#### [Assignment]
Give back only the lines in the records below from the one with "Al0.96Ga0.04In3N4, 1.81" to the one with "NdY3S6, 2.33", both inclusive, word for word.

#### [Supplied data]
▶

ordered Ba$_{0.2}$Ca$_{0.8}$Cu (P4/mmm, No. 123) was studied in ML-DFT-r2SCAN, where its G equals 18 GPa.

◀
▶

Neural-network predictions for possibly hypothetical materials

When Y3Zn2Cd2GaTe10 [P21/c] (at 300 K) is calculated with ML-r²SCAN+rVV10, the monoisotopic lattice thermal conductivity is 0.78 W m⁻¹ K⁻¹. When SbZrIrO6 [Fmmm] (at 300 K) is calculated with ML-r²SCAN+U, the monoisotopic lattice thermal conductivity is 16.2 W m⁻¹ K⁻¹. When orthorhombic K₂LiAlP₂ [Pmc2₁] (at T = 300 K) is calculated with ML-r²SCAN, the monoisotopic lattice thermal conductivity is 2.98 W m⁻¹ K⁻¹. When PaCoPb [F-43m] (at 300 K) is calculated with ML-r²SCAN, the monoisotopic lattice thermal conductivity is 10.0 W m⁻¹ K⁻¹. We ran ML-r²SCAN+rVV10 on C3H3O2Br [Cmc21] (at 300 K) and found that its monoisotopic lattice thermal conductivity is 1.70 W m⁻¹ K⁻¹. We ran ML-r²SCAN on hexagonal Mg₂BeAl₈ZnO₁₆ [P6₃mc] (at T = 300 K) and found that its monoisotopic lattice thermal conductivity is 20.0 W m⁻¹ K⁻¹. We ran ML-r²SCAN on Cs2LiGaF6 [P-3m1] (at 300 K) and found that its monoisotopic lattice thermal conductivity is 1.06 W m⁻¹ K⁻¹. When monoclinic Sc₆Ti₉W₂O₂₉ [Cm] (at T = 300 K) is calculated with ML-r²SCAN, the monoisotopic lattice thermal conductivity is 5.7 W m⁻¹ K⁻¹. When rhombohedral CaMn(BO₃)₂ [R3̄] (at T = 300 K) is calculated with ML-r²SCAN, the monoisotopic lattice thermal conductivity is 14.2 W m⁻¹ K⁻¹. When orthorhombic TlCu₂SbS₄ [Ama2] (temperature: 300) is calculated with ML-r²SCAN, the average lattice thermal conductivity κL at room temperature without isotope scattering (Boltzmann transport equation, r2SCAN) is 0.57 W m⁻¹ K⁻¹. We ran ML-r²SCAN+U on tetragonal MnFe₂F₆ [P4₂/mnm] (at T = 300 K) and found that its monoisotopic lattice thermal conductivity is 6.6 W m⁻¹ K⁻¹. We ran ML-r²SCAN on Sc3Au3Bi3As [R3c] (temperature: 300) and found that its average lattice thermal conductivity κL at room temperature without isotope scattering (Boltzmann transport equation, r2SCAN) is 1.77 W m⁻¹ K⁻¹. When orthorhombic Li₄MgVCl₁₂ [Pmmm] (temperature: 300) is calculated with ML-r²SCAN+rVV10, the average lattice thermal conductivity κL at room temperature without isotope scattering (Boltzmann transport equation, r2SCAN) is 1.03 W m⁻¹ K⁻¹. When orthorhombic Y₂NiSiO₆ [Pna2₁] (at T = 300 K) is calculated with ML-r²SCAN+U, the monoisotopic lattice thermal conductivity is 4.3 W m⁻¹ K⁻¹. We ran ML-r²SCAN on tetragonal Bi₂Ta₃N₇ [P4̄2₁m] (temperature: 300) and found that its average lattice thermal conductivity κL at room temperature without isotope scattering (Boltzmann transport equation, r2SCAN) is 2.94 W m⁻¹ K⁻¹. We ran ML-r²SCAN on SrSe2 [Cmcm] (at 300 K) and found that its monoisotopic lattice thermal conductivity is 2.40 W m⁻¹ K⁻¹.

◀
▶

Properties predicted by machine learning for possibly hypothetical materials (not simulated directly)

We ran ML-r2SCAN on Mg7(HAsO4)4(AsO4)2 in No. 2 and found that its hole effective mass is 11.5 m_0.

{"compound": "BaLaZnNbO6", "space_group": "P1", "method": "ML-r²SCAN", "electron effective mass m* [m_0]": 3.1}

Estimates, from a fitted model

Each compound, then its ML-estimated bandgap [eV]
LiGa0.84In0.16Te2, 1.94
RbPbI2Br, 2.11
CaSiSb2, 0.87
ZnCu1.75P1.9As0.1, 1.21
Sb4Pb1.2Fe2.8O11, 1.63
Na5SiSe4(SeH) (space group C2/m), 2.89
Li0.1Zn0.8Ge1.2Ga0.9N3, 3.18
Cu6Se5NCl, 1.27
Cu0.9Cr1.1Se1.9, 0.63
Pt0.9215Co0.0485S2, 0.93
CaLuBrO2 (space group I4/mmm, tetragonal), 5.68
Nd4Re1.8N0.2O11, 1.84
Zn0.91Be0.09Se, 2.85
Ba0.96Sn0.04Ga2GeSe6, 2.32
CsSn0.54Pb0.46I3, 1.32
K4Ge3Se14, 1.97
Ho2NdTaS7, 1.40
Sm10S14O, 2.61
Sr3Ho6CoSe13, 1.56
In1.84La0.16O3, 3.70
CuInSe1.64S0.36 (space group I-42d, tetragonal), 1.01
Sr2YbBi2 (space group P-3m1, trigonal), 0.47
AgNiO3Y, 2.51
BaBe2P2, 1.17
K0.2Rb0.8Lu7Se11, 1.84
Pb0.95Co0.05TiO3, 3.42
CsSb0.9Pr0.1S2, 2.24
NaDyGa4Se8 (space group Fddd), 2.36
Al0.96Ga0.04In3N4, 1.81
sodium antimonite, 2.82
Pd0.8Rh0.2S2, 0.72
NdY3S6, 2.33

◀

#### [Answer box]
Al0.96Ga0.04In3N4, 1.81
sodium antimonite, 2.82
Pd0.8Rh0.2S2, 0.72
NdY3S6, 2.33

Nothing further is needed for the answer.